## Task directions
The lines wanted run from the first one below through the one with "A: The N(E) within ~0.2 eV of EF is 0.054". Return them exactly.

Data entries
Computed values

Q: What does HISS give for the (001) surface of CmAs (Fm3̄m) (film thickness 14.5 Å)?
A: The N(E) within ~0.2 eV of EF is 0.054 states/eV per atom, the spin polarisation near the Fermi level is 96.79 % and the max. atomic spin moment ms is 6.840 μ_B.

Q: What does HSE06 give for a (100) film of CaRuSn (about 9 Å thick (on the ordered crystal's own axes))?
A: The N(E) within ~0.2 eV of EF is 0.299 states/eV per atom.

Task: estimate the HSEsol result for a (101)-oriented film of Ti₄SiBi₂ (thickness t ≈ 9 Å (ordered-cell indices)).
Answer: N(E) within ~0.2 eV of EF 0.640 states/eV per atom

Q: What does PBEsol give for the (010) surface of In₄AsSb₃ (C2/m) (film thickness 8.3 Å)?
A: The N(E) within ~0.2 eV of EF is 0.536 states/eV per atom.

Q: What does HISS give for the (100) surface of Al₅Ni₂Nb (I4/mmm) (film thickness 3.9 Å)?
A: The N(E) within ~0.2 eV of EF is 0.307 states/eV per atom.

Task: estimate the rev-vdW-DF2 result for Al₅Ti (C2/m).
Answer: N(E) within ~0.2 eV of EF 0.695 states/eV per atom

Task: estimate the r2SCAN result for the (100) surface of V₄N₃ (I4/mmm) (film thickness 4.0 Å).
Answer: N(E) within ~0.2 eV of EF 0.523 states/eV per atom

Task: estimate the MGGAC result for the (112̄0) surface of In₃AgLa₂ (P3m1) (film thickness 9.8 Å).
Answer: N(E) within ~0.2 eV of EF 0.691 states/eV per atom

Task: estimate the AM05 result for the (001) surface of CaZnSn (Pnma) (15.9 Å film).
Answer: N(E) within ~0.2 eV of EF 0.223 states/eV per atom

Task: estimate the PBEsol result for WTa₂Ge₆ (C222).
Answer: N(E) within ~0.2 eV of EF 0.307 states/eV per atom, modulus of rigidity (Hill average) 119.5 GPa, aggregate Young's modulus Y (VRH) 291.3 GPa, Poisson's ratio νH in the Hill approximation 0.219, polycrystalline longitudinal elastic wave velocity vl 5.336 km/s and isotropic aggregate VS 3.200 km/s

Q: What does HSE12s give for Ga-III?
A: The N(E) within ~0.2 eV of EF is 0.320 states/eV per atom and the average vF is 19.43 10⁵ m/s.

Q: What does PBEsol give for Pd3Au2In2Sn (R3m)?
A: The N(E) within ~0.2 eV of EF is 0.361 states/eV per atom.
* W3MoS8 (space group P-6m2), S vacancy, site 2h at 1/3 2/3 0.44, in the growth that favours it most: r2SCAN+rVV10 with HSE06 band edges formation energy E_f of the defect with charge 0 for a Fermi level at the top of the valence band 1.69 eV, formation energy E_f of the defect with charge -1 for a Fermi level at the top of the valence band 2.51 eV, formation energy E_f of the defect with charge -2 for a Fermi level at the top of the valence band 4.10 eV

Simulation summary

Formula & Case & Functional & Energy relative to the unstrained cell [meV/atom] & Mean in-plane stress, positive in tension [GPa] \\
\hline
wurtzite BeTe & (11-20) biaxial strain, ε = +1.5% & WC & 3.825 & 1.976 \\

DFT results

Task: estimate the DFT (r2SCAN) result for Cs2RbRuF6 in Fm-3m.
Answer: effective density of valence states at 300 K 2.8e+21 per cm³, distance to the next valence band of its spin 0.00 eV and distance to the valence top of the other spin 0.38 eV

Task: estimate the r2SCAN shifted to the HSE06 gap result for RaBe(PO₄)F in Cc.
Answer: onset of direct absorption at 1 per μm 8.32 eV, theoretical onset above band gap 0.70 eV, onset of direct absorption at 10 per μm 9.09 eV, direct absorption at 589 nm 0.00 per μm and efficiency of an ideal solar cell 0.5 μm thick by direct absorption 0.0 %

Calculated properties

Task: estimate the DFT-HSE06 result for SiPN$_3$ (P2$_1$).
Answer: calculated least direct gap 5.88 eV and calculated band gap with spin-orbit coupling 5.77 eV

Q: What does DFT-HSE06 give for KEuP4O12 (P21)?
A: The calculated least direct gap is 3.38 eV.

Q: What does DFT-HSE06 give for FeAg$_2$K$_3$F$_9$ (C2/m)?
A: The calculated least direct gap is 0.71 eV.

Task: estimate the DFT-HSE06 result for CsMnN$_3$O$_6$ (R3).
Answer: calculated least direct gap 4.13 eV

Q: What does r²SCAN+rVV10 give for PuCs$_4$O$_5$ (I4)?
A: The calculated least direct gap is 1.34 eV and the calculated band gap with spin-orbit coupling is 1.26 eV.

Task: estimate the DFT-HSE06 result for TiTa$_3$P$_6$O$_{24}$ (P1).
Answer: calculated least direct gap 2.08 eV and calculated band gap with spin-orbit coupling 1.99 eV

Q: What does DFT-HSE06 give for CaMn3O(PO4)3 (P21/m)?
A: The calculated least direct gap is 2.32 eV.

Q: What does DFT-HSE06 give for Sn$_3$SrCl$_8$ (Pm-3m)?
A: The calculated least direct gap is 3.94 eV, the calculated band gap with spin-orbit coupling is 3.42 eV and the calculated least direct gap with spin-orbit coupling is 3.90 eV.

Q: What does DFT-HSE06 give for Ni$_3$Mn$_2$CrP$_6$O$_{24}$ (P1)?
A: The calculated least direct gap is 0.57 eV.

Task: estimate the DFT-HSE06 result for BiPbCsI$_6$ (P312).
Answer: calculated least direct gap 3.27 eV, calculated band gap with spin-orbit coupling 2.14 eV and calculated least direct gap with spin-orbit coupling 2.24 eV

Q: What does DFT-HSE06 give for NiZnSiO$_4$ (Cmcm)?
A: The calculated least direct gap is 4.86 eV.

Q: What does DFT-HSE06 give for Nd$_3$Sb$_5$O$_{12}$ (I-43m) (remark: 4f levels left out)?
A: The calculated least direct gap is 4.28 eV, the calculated band gap with spin-orbit coupling is 4.26 eV and the calculated least direct gap with spin-orbit coupling is 4.26 eV.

## Written answer
Computed values

Q: What does HISS give for the (001) surface of CmAs (Fm3̄m) (film thickness 14.5 Å)?
A: The N(E) within ~0.2 eV of EF is 0.054 states/eV per atom, the spin polarisation near the Fermi level is 96.79 % and the max. atomic spin moment ms is 6.840 μ_B.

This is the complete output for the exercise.